Restate exactly the lines from the top of the listing below to the line containing "[PBEsol] Cs5K3S2Se2 (Cm): average"; the remaining lines are not wanted.
*** Opening Provided entries ***
[rigid-ion Morse (force field)] Mg2Zn3O5 (I-4m2), -3% biaxial strain in the (001) plane: average volume per atom = 12 A^3/atom
[r²SCAN+SOC] AsBiLa₃Sb (C2/c), external pressure of 0.5 GPa: average volume per atom = 34 A^3/atom
[r2SCAN] intermetallic BaCuGaSn₂ (I4mm): average volume per atom = 25 A^3/atom
[SevenNet-l3i5+D3(BJ) (machine-learned potential)] CaSb2S4 (R-3m): average volume per atom = 23 A^3/atom
[rev-vdW-DF2] zinc cadmium telluride (ZnCd₃Te₄) (R3m): average volume per atom = 34 A^3/atom
[PBEsol] Cs5K3S2Se2 (Cm): average volume per atom = 42 A^3/atom
[r2SCAN] intermetallic Co₂Fe₃ (C2/m), (001) biaxial strain, ε = -1.2%: average volume per atom = 11 A^3/atom
[r2SCAN] PbHg2ZnTe2S2 (Pmm2): average volume per atom = 31 A^3/atom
*** Closing Provided entries ***
=== Solution to this exercise ===
[rigid-ion Morse (force field)] Mg2Zn3O5 (I-4m2), -3% biaxial strain in the (001) plane: average volume per atom = 12 A^3/atom
[r²SCAN+SOC] AsBiLa₃Sb (C2/c), external pressure of 0.5 GPa: average volume per atom = 34 A^3/atom
[r2SCAN] intermetallic BaCuGaSn₂ (I4mm): average volume per atom = 25 A^3/atom
[SevenNet-l3i5+D3(BJ) (machine-learned potential)] CaSb2S4 (R-3m): average volume per atom = 23 A^3/atom
[rev-vdW-DF2] zinc cadmium telluride (ZnCd₃Te₄) (R3m): average volume per atom = 34 A^3/atom
[PBEsol] Cs5K3S2Se2 (Cm): average volume per atom = 42 A^3/atom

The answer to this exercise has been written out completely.